# Task instructions
Take each line below that has "surface" and copy it.

□ □ □ □ □

Calculated properties

We ran rev-vdW-DF2 on CH3CH2CH2C(a) → CH2CH2CH2C(a) + H(a) on the Ir(111) facet (remark: this method missed its lab check) and found that its energy barrier for the surface reaction from the adsorbed initial state is 0.68 eV.
When the surface reaction Ru(PF2)(PF3)_ads → Ru(PF3)_ads + PF2_ads over Ru(0001) is calculated with harmonic transition-state theory on rev-vdW-DF2 (remark: this method missed its lab check on barriers; a bond is so stretched that an adsorbate may be little more than its pieces; a ligand is bound by another atom than usual), the log10 of the backward rate constant in site⁻¹ s⁻¹ at 300 °C and unit coverages is 5.4.
We ran r2SCAN with half a core hole on an O atom (neighbours Ga at 1.83 Å (which has 4 O), Zn at 1.91 Å (5 O), In at 2.14 Å (5 O)) in amorphous InGaZnO4 (cooled at 3 K/ps) (defect-free, quenched sample 1, 1 eV broadening, energy scale calibrated to ZnO's measured peak) (remark: such values missed their lab check; a learned potential made the glass) and found that its leading-edge position of the O K-edge XAS at σ_abs = 0.25 Mb is 532.25 eV, its spectral centroid Ec of the oxygen K-edge absorption in the range 528 to 548 eV is 538.91 eV, its O K-edge NEXAFS peak position (1st of 4) is 534.5 eV, its E_peak (O K-edge XAS, 2nd of 4 peaks) is 538.3 eV, its oxygen K-edge NEXAFS peak position (3rd peak out of 4) is 542.4 eV and its 4th peak energy in O K-XANES (of 4 peaks) is 546.4 eV.
We ran LAK on r2SCAN geometries on an O atom (bonded to 5 Zn; 2.62 Å from the defect) at interstitial H (charge -1; as H on metal; nearest metals Zn at 1.6 Å, In at 2.1 Å, Zn at 2.6 Å, Zn at 3.2 Å and Zn at 3.2 Å) in amorphous In-Zn-O with In:Zn = 1:5 (remark: such values missed their lab check; a learned potential made the glass; usually not the lowest form at this charge) and found that its oxygen-17 quadrupolar coupling C_Q is 2.35 MHz.
When a shorted capacitor of wurtzite Al0.67Sc0.33N (0001) on Pt(111) and under Al(111) (8 cation planes thick, ordered alloy with zigzag chains of the rarer cation, fcc Pt and fcc Al strained to fit the film, abrupt single-domain model, polarized toward the top interface, planes counted from the interface that the polarization points away from) is calculated with r2SCAN+rVV10 (remark: not checked against measurements), the layer-projected DOS at the Fermi energy, cation layer 7 is 0.0054 per eV per cation and the layer-projected DOS at the Fermi energy, cation layer 8 is 0.039 per eV per cation.
We ran r2SCAN+rVV10 on rev-vdW-DF2 geometries on an ordered monolayer of the phosphonic acid C18H39O3P (R-PO(OH)2 → RPO3* + H2, R = octadecyl) on bare Cu(100) (remark: this kind of calculation missed its lab check) and found that its optimal packing density among 3.94, 4.51 and 5.26 (lowest energy per molecule) is 3.94 molecules/nm².
When NbPd2 (No. 71) is calculated with LAK (remark: not checked against measurements), the specific Sharvin conductance, (001) plane is 0.589 ×10¹⁵ S/m², the specific Sharvin conductance, (100) plane is 1.04 ×10¹⁵ S/m², the specific Sharvin conductance, (010) plane is 0.897 ×10¹⁵ S/m², the specific Sharvin conductance, (110) plane is 1.01 ×10¹⁵ S/m², the specific Sharvin conductance, (101) plane is 1.03 ×10¹⁵ S/m² and the specific Sharvin conductance, (011) plane is 0.854 ×10¹⁵ S/m².
We ran DD-PBE0 on HSE06 geometries on a Fe interstitial defect (Fe_i) in beta-Si3N4 (charge +1, spin 3/2, about S6 symmetry, nucleus: Si with 4 N at 1.72 to 1.75 Å, 2.8 Å from the atom with the most spin, mean of 6 alike) and found that its integrated spin magnetization in the atom's Voronoi volume is -0.006 electrons.
We ran DD-RSH-CAM on a substitutional Er dopant (Er_Si) in diamond cubic Si (No. 227) and found that its shortest Er–Si bond length, q = +1 is 2.69 Å, its off-center displacement of Er (charge state +1) is 1.04 Å, its shortest Er–Si bond length, q = 0 is 2.70 Å, its off-center displacement of Er (charge state 0) is 1.02 Å, its shortest Er–Si bond length, q = -1 is 2.73 Å and its off-center displacement of Er (charge state -1) is 1.02 Å.
When the isolated neutral Be–Pd diatomic system (lowest-energy electronic solution found, head-on encounter, energy as ECM) is calculated with scalar-relativistic MP2 (remark: not checked against measurements), the r_min(E = 1 eV) is 1.409 Å, the r_min(E = 3 eV) is 1.331 Å, the r_min(E = 10 eV) is 1.177 Å, the r_min(E = 30 eV) is 0.989 Å, the r_min(E = 100 eV) is 0.763 Å and the r_min(E = 300 eV) is 0.549 Å.
When SiHOH* dissociation to OH* + SiH* on Si-terminated WSi2(112) (tetragonal phase) is calculated with harmonic transition-state theory on RPBE//rev-vdW-DF2 (remark: a lower minimum than the products' lies just after the saddle), the log10 of the backward rate constant in site⁻¹ s⁻¹ at 300 °C and unit coverages is 6.1.
When the Σ53 (720)[001] symmetric tilt grain boundary in fcc Al is calculated with r²SCAN, the minimum Al-Al distance is 2.56 Å.
When P on Si's site next to interstitial F in α-quartz SiO2 (P3221) (charge +1, C1 symmetry, local vibrational mode: the only one, mainly a stretch of O-P) is calculated with r²SCAN (remark: may lie within the host's longitudinal optical band), the fractional contribution to the kinetic energy of the mode from one oxygen atom located 1.51 Å from the defect phosphorus is 0.46, the mode kinetic energy fraction on the defect P is 0.15 and the fraction of the mode's kinetic energy on a nearby O atom is 0.08.
We ran HSE06 on r2SCAN+rVV10 geometries on brookite TiO2 with 2 Gd substituting for Ti and 1 O vacancy per 16 formula units (most favorable arrangement found, no external stress) (remark: the same calculation in r2SCAN+rVV10 missed its lab check; the rutile cell is partly reconstructed; the rutile cell can't hold a distortion that may lower it; the brookite cell is partly reconstructed; these methods wrongly put other TiO2 phases below rutile; the brookite cell's phonons weren't tested) and found that its relative energy (rutile = 0) is -71.7 meV per formula unit.
We ran PBE0-D3(BJ)//ωB97X-D3(BJ) on the gas-phase dissociative electron attachment e⁻ + Mo(CF3)F5 → Mo(CF3)F4 + F⁻ (remark: not checked against measurements) and found that its thermochemical threshold at 0 K is 0.15 eV.
When Bi-doped Si3Ge (P-4m2, 1.5×10²¹ cm⁻³, 12.5% of Ge sites substituted) (chemically ordered alloy, periodic neutral impurities, r2SCAN lattice of the undoped host, spin-orbit coupling neglected) is calculated with r²SCAN (remark: not checked against measurements), the number of delocalised electrons contributed per dopant is 1.
We ran ωB97M-V//ωB97X-D3(BJ) on the gas-phase dissociation SbH(NHMe)2⁻ → SbH(NHMe) + NHMe⁻ (remark: not checked against measurements; the ion is at best metastable) and found that its D(0 K) is 1.76 eV.
When [Ce(HO2)(OH)(H2O)5]⁺(aq) (distorted dodecahedral, doublet, ligand bound by 1 O and 1 OH, protonated at coordinated O; ligand, in any protonation state: peroxide) is calculated with B3LYP-D4/C-PCM with no outer waters, the length of the O–H bond to the most positive H atom is 0.971 Å, the zero point energy EZP is 377.2 kJ mol⁻¹ and the CN_Ce is 8.
We ran PBE0-D3(BJ)//ωB97X-D3(BJ) on the gas-phase dissociation ZnMe(OH) → Zn(OH) + CH3 (remark: not checked against measurements) and found that its bond dissociation energy (BDE) at 0 K is 3.14 eV.
When the isolated neutral Al–Cu diatomic system (energy: CM frame, scattering: classical, potential: repulsive part, state: lowest found) is calculated with scalar-relativistic PBE0 (remark: not checked against measurements), the momentum-transport cross section for collisions at 100 eV is 2.84 Å², the momentum-transport cross section for collisions at 300 eV is 1.72 Å², the momentum-transport cross section for collisions at 1000 eV is 0.841 Å² and the momentum-transport cross section for collisions at 3000 eV is 0.388 Å².
When a C atom (in C12H14Hf; bonded to 3 H and C; 2.4 Å above the adsorbate-free surface's top heavy atom) of the adsorbed product of the step O-H* + O-Hf(MeCp)2(OMe)* → (O)2Hf(MeCp)2* + MeOH (earlier: Hf(MeCp)2Me(OMe) binds at O-H and loses Me as CH4) on HfO2(-111) (monoclinic, hydroxylated, 2.3 terminal OH nm⁻² + 2.3 bridging OH nm⁻²) (θ = 0.76 nm⁻²) is calculated with r2SCAN+rVV10 (remark: the product may have lower forms), the carbon–hydrogen bond length is 1.09 Å and the internuclear distance of the carbon-carbon bond is 1.49 Å.
We ran a collision-limit estimate on PBE0-D3(BJ) with Lindemann falloff on the gas-phase reaction ScCp2Cl → ScCpCl + Cp (remark: not checked against measurements) and found that its log10 of an upper bound on the rate constant in s⁻¹ at 300 °C, in 100 Pa of N2 is -15.5.
When the gas-phase reaction AlBr3(NH3) → AlBr3 + NH3 is calculated with a collision-limit estimate on r2SCAN-D4//PBE0-D3(BJ) (remark: not checked against measurements), the log10 of the upper-bound first-order rate constant (s⁻¹) in the high-pressure limit at 200 °C is 0.6, the log10 of the upper-bound first-order rate constant (s⁻¹) in the high-pressure limit at 300 °C is 3.5 and the log10 of the upper-bound first-order rate constant (s⁻¹) in the high-pressure limit at 400 °C is 5.6.
We ran HSE06 on r2SCAN geometries on a Zn atom (bonded to 4 O; 2.64 Å from the defect) at interstitial H (charge -1; as a hydroxyl; nearest metals Zn at 2.4 Å, Zn at 2.4 Å, Zn at 2.6 Å, Zn at 2.6 Å and Zn at 2.7 Å) in amorphous Ga-Zn-O with Ga:Zn = 1:5 (remark: such values missed their lab check; a learned potential made the glass; metals trap two of the electrons, and in HSE06 such forms are almost never as stable as charge +1; includes a lasting rearrangement of the glass; the sign means little, as η is near 1) and found that its ⁶⁷Zn quadrupolar coupling constant C_Q is 26.4 MHz.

□ □ □ □ □

# Exercise result
We ran rev-vdW-DF2 on CH3CH2CH2C(a) → CH2CH2CH2C(a) + H(a) on the Ir(111) facet (remark: this method missed its lab check) and found that its energy barrier for the surface reaction from the adsorbed initial state is 0.68 eV.
When the surface reaction Ru(PF2)(PF3)_ads → Ru(PF3)_ads + PF2_ads over Ru(0001) is calculated with harmonic transition-state theory on rev-vdW-DF2 (remark: this method missed its lab check on barriers; a bond is so stretched that an adsorbate may be little more than its pieces; a ligand is bound by another atom than usual), the log10 of the backward rate constant in site⁻¹ s⁻¹ at 300 °C and unit coverages is 5.4.
When a C atom (in C12H14Hf; bonded to 3 H and C; 2.4 Å above the adsorbate-free surface's top heavy atom) of the adsorbed product of the step O-H* + O-Hf(MeCp)2(OMe)* → (O)2Hf(MeCp)2* + MeOH (earlier: Hf(MeCp)2Me(OMe) binds at O-H and loses Me as CH4) on HfO2(-111) (monoclinic, hydroxylated, 2.3 terminal OH nm⁻² + 2.3 bridging OH nm⁻²) (θ = 0.76 nm⁻²) is calculated with r2SCAN+rVV10 (remark: the product may have lower forms), the carbon–hydrogen bond length is 1.09 Å and the internuclear distance of the carbon-carbon bond is 1.49 Å.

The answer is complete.